__Task instructions__.
Would you please output the records exactly as they appear below?

(Records for this task Opens)

According to ML-HSE06 + spin-orbit coupling, Al0.5625Ga0.4375As/In0.25Al0.75As0.625P0.375 on AlAs(001) (remark: this method failed a lab check) has a conduction-band edge of In0.25Al0.75As0.625P0.375 above that of Al0.5625Ga0.4375As of -0.20 eV. At the ML-HSE06 + spin-orbit coupling level, the Al0.375Ga0.625As0.1875Sb0.8125/InP0.3125As0.6875 heterojunction, pseudomorphic on InP(001) (remark: this method failed a lab check) shows a conduction-band edge of InAs0.6875P0.3125 above that of Al0.375Ga0.625As0.1875Sb0.8125 of -1.00 eV.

Neural-network predictions (not simulated directly):

formula & method & remark & unrelaxed work of adhesion [J m⁻²] \\
\hline
Sr3Ir on amorphous Al2O3 & ML-r2SCAN & a learned potential made the glass & 2.2 \\
TiRh on amorphous HfO2 & ML-r2SCAN & a learned potential made the glass & 3.1 \\
largely disordered AgOs on amorphous HfSiO4 & ML-r2SCAN & a learned potential made the glass & 0.6 \\
Au3Pt on amorphous Al2O3 with 2 O/nm² between them & ML-r2SCAN & a learned potential made the glass & 1.5 \\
Properties predicted by machine learning for known or invented materials.

## In3Ti/amorphous Al2O3 gate stack, interfacial oxygen 4.5 nm⁻²
ML-r2SCAN meta-GGA results
remark: a learned potential made the glass
work of separation with slabs frozen at the interface geometry: 2.11 J m⁻²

Neural-network predictions for real and hypothetical materials (not calculations):

When AgO8Y2Zr in C2/m, #12 is calculated with ML-r2SCAN meta-GGA, the bulk modulus is 148 GPa.

When PtSe4W in Cm, #8 is calculated with ML-r2SCAN+rVV10 (remark: without LO-TO splitting), the top zone-centre optical mode is 294 cm-1.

Y₂GaC (space group R-3m, no. 166); ML-r2SCAN; plasma frequency: 3.41 eV
MoNi₁₂Sb₃ (space group P4/mmm, no. 123); ML-r2SCAN; plasma frequency: 2.98 eV
Lu₂GaC₂ (space group Pnma, no. 62); ML-r2SCAN; plasma frequency: 3.29 eV
YNi4Mg (space group P6/mmm); ML-r2SCAN; plasma frequency: 3.51 eV
Sc₆Ir₂In (space group Immm, no. 71); ML-r2SCAN; plasma frequency: 1.55 eV
Ni4Al3Si (space group P4/mmm); ML-r2SCAN; plasma frequency: 6.26 eV
Rh₇Zn (space group Fm-3m, no. 225); ML-r2SCAN; plasma frequency: 7.51 eV
La10Zn5Sb6As9Pd20 (space group R3m); ML-r2SCAN; plasma frequency: 2.28 eV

At the ML-r2SCAN+rVV10 level, Cu3Au (111) on NaF (110) (rock salt structure) (remark: this method failed a lab check) shows an ideal work of separation of 0.6 J/m².
At the ML-r2SCAN+rVV10 level, Sn (100) on Ta3N5 (011) (pseudobrookite structure) (remark: this method failed a lab check) shows an ideal work of separation of 0.8 J/m².
According to ML-r2SCAN+rVV10, Al (111) on BaWO4 (101) (scheelite structure) (remark: this method failed a lab check) has an ideal work of separation of 0.5 J/m².
At the ML-r2SCAN+rVV10 level, V (110) on MoO2 (−101) (tugarinovite structure) (remark: this method failed a lab check) shows an ideal work of separation of 4.1 J/m².
At the ML-r2SCAN+rVV10 level, W (110) on SiC (11−20) (4H structure) (remark: this method failed a lab check) shows an ideal work of separation of 4.0 J/m².
At the ML-r2SCAN+rVV10 level, Cu (111) on LiTaO3 (10−10) (lithium niobate structure) (remark: this method failed a lab check) shows an ideal work of separation of 0.9 J/m².
At the ML-r2SCAN+rVV10 level, Cr(110) on LiNbO3(11−20) (lithium niobate structure) (remark: this method failed a lab check) shows an ideal work of separation of 2.1 J/m².
At the ML-r2SCAN+rVV10 level, Al(111) on TiSi(110) (FeB structure) (remark: this method failed a lab check) shows an ideal work of separation of 2.2 J/m².
At the ML-r2SCAN+rVV10 level, Rh (111) on Ta-ended Ta2AlC (0001) (211 MAX structure) (remark: this method failed a lab check) shows an ideal work of separation of 6.3 J/m².
According to ML-r2SCAN+rVV10, Ru(0001) on Ta2B(101) (CuAl2 structure) (remark: this method failed a lab check) has an ideal work of separation of 5.3 J/m².
According to ML-r2SCAN+rVV10, AgMg(110) on BaWO4(001) (scheelite structure) (remark: this method failed a lab check) has an ideal work of separation of 0.6 J/m².
According to ML-r2SCAN+rVV10, Pd (001) on KBr (110) (rock salt structure) (remark: this method failed a lab check) has an ideal work of separation of 0.7 J/m².
According to ML-r2SCAN+rVV10, W (110) on MoO2 (100) (tugarinovite structure) (remark: this method failed a lab check) has an ideal work of separation of 2.8 J/m².
At the ML-r2SCAN+rVV10 level, Tl(0001) on MoB(112) (α-MoB structure) (remark: this method failed a lab check) shows an ideal work of separation of 1.6 J/m².
At the ML-r2SCAN+rVV10 level, Al (001) on Ni2Si (210) (Co2Si structure) (remark: this method failed a lab check) shows an ideal work of separation of 3.1 J/m².
According to ML-r2SCAN+rVV10, Al(111) on ZrO2(−111) (baddeleyite structure) (remark: this method failed a lab check) has an ideal work of separation of 1.1 J/m².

(Records for this task Closes)

__Solved problem__.
According to ML-HSE06 + spin-orbit coupling, Al0.5625Ga0.4375As/In0.25Al0.75As0.625P0.375 on AlAs(001) (remark: this method failed a lab check) has a conduction-band edge of In0.25Al0.75As0.625P0.375 above that of Al0.5625Ga0.4375As of -0.20 eV. At the ML-HSE06 + spin-orbit coupling level, the Al0.375Ga0.625As0.1875Sb0.8125/InP0.3125As0.6875 heterojunction, pseudomorphic on InP(001) (remark: this method failed a lab check) shows a conduction-band edge of InAs0.6875P0.3125 above that of Al0.375Ga0.625As0.1875Sb0.8125 of -1.00 eV.

Neural-network predictions (not simulated directly):

formula & method & remark & unrelaxed work of adhesion [J m⁻²] \\
\hline
Sr3Ir on amorphous Al2O3 & ML-r2SCAN & a learned potential made the glass & 2.2 \\
TiRh on amorphous HfO2 & ML-r2SCAN & a learned potential made the glass & 3.1 \\
largely disordered AgOs on amorphous HfSiO4 & ML-r2SCAN & a learned potential made the glass & 0.6 \\
Au3Pt on amorphous Al2O3 with 2 O/nm² between them & ML-r2SCAN & a learned potential made the glass & 1.5 \\
Properties predicted by machine learning for known or invented materials.

## In3Ti/amorphous Al2O3 gate stack, interfacial oxygen 4.5 nm⁻²
ML-r2SCAN meta-GGA results
remark: a learned potential made the glass
work of separation with slabs frozen at the interface geometry: 2.11 J m⁻²

Neural-network predictions for real and hypothetical materials (not calculations):

When AgO8Y2Zr in C2/m, #12 is calculated with ML-r2SCAN meta-GGA, the bulk modulus is 148 GPa.

When PtSe4W in Cm, #8 is calculated with ML-r2SCAN+rVV10 (remark: without LO-TO splitting), the top zone-centre optical mode is 294 cm-1.

Y₂GaC (space group R-3m, no. 166); ML-r2SCAN; plasma frequency: 3.41 eV
MoNi₁₂Sb₃ (space group P4/mmm, no. 123); ML-r2SCAN; plasma frequency: 2.98 eV
Lu₂GaC₂ (space group Pnma, no. 62); ML-r2SCAN; plasma frequency: 3.29 eV
YNi4Mg (space group P6/mmm); ML-r2SCAN; plasma frequency: 3.51 eV
Sc₆Ir₂In (space group Immm, no. 71); ML-r2SCAN; plasma frequency: 1.55 eV
Ni4Al3Si (space group P4/mmm); ML-r2SCAN; plasma frequency: 6.26 eV
Rh₇Zn (space group Fm-3m, no. 225); ML-r2SCAN; plasma frequency: 7.51 eV
La10Zn5Sb6As9Pd20 (space group R3m); ML-r2SCAN; plasma frequency: 2.28 eV

At the ML-r2SCAN+rVV10 level, Cu3Au (111) on NaF (110) (rock salt structure) (remark: this method failed a lab check) shows an ideal work of separation of 0.6 J/m².
At the ML-r2SCAN+rVV10 level, Sn (100) on Ta3N5 (011) (pseudobrookite structure) (remark: this method failed a lab check) shows an ideal work of separation of 0.8 J/m².
According to ML-r2SCAN+rVV10, Al (111) on BaWO4 (101) (scheelite structure) (remark: this method failed a lab check) has an ideal work of separation of 0.5 J/m².
At the ML-r2SCAN+rVV10 level, V (110) on MoO2 (−101) (tugarinovite structure) (remark: this method failed a lab check) shows an ideal work of separation of 4.1 J/m².
At the ML-r2SCAN+rVV10 level, W (110) on SiC (11−20) (4H structure) (remark: this method failed a lab check) shows an ideal work of separation of 4.0 J/m².
At the ML-r2SCAN+rVV10 level, Cu (111) on LiTaO3 (10−10) (lithium niobate structure) (remark: this method failed a lab check) shows an ideal work of separation of 0.9 J/m².
At the ML-r2SCAN+rVV10 level, Cr(110) on LiNbO3(11−20) (lithium niobate structure) (remark: this method failed a lab check) shows an ideal work of separation of 2.1 J/m².
At the ML-r2SCAN+rVV10 level, Al(111) on TiSi(110) (FeB structure) (remark: this method failed a lab check) shows an ideal work of separation of 2.2 J/m².
At the ML-r2SCAN+rVV10 level, Rh (111) on Ta-ended Ta2AlC (0001) (211 MAX structure) (remark: this method failed a lab check) shows an ideal work of separation of 6.3 J/m².
According to ML-r2SCAN+rVV10, Ru(0001) on Ta2B(101) (CuAl2 structure) (remark: this method failed a lab check) has an ideal work of separation of 5.3 J/m².
According to ML-r2SCAN+rVV10, AgMg(110) on BaWO4(001) (scheelite structure) (remark: this method failed a lab check) has an ideal work of separation of 0.6 J/m².
According to ML-r2SCAN+rVV10, Pd (001) on KBr (110) (rock salt structure) (remark: this method failed a lab check) has an ideal work of separation of 0.7 J/m².
According to ML-r2SCAN+rVV10, W (110) on MoO2 (100) (tugarinovite structure) (remark: this method failed a lab check) has an ideal work of separation of 2.8 J/m².
At the ML-r2SCAN+rVV10 level, Tl(0001) on MoB(112) (α-MoB structure) (remark: this method failed a lab check) shows an ideal work of separation of 1.6 J/m².
At the ML-r2SCAN+rVV10 level, Al (001) on Ni2Si (210) (Co2Si structure) (remark: this method failed a lab check) shows an ideal work of separation of 3.1 J/m².
According to ML-r2SCAN+rVV10, Al(111) on ZrO2(−111) (baddeleyite structure) (remark: this method failed a lab check) has an ideal work of separation of 1.1 J/m².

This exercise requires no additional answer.